Starting from the line that holds "AgH₂IO is -0.65, 20.0, 17.67, 542, 0.60", print each remaining line of the entries exactly, ending with the last.

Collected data
★ ★ ★ ★ ★

Estimates, from a fitted model

For each compound: ML-estimated formation energy [eV per atom]; ML-estimated incompressibility [GPa]; ML-estimated volume per atom [Å³]; ML-estimated melting temperature [K]; ML-estimated coefficient of thermal conductivity [W/m·K]
Mn₁.₉₂Zn₀.₀₈O₃ is -2.00, 173, 10.34, 1677, 3.6
AgH₂IO is -0.65, 20.0, 17.67, 542, 0.60
AgSi is 0.09, 92, 17.46, 952, 23
Ba₂O is -1.90, 15.9, 41.3, 1210, 5.4
Hg₃O₄ [P2₁/c] is -0.31, 61, 15.59, 760, 1.9
NaCF₅ is -2.38, 10.7, 13.78, 329, 1.8
K₂BaMg₂Br₂Cl₆ is -2.34, 24.0, 27.9, 829, 0.70
O3SeSn4 is -1.19, 33.0, 20.6, 1120, 2.1
GdCoO₂.₈₁₉₆Te₀.₁₄₈₄ is -2.58, 155, 11.96, 1807, 2.4
Ag₆As₄Se₉ is -0.14, 38.4, 23.1, 738, 0.30
TlNiF₃ is -2.09, 82, 13.78, 1196, 2.5
Rb₂InAgCl₆ is -1.63, 28.6, 28.2, 783, 0.69
BePt₂ is -0.49, 242, 12.71, 1787, 64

★ ★ ★ ★ ★

» **RESPONSE**
AgH₂IO is -0.65, 20.0, 17.67, 542, 0.60
AgSi is 0.09, 92, 17.46, 952, 23
Ba₂O is -1.90, 15.9, 41.3, 1210, 5.4
Hg₃O₄ [P2₁/c] is -0.31, 61, 15.59, 760, 1.9
NaCF₅ is -2.38, 10.7, 13.78, 329, 1.8
K₂BaMg₂Br₂Cl₆ is -2.34, 24.0, 27.9, 829, 0.70
O3SeSn4 is -1.19, 33.0, 20.6, 1120, 2.1
GdCoO₂.₈₁₉₆Te₀.₁₄₈₄ is -2.58, 155, 11.96, 1807, 2.4
Ag₆As₄Se₉ is -0.14, 38.4, 23.1, 738, 0.30
TlNiF₃ is -2.09, 82, 13.78, 1196, 2.5
Rb₂InAgCl₆ is -1.63, 28.6, 28.2, 783, 0.69
BePt₂ is -0.49, 242, 12.71, 1787, 64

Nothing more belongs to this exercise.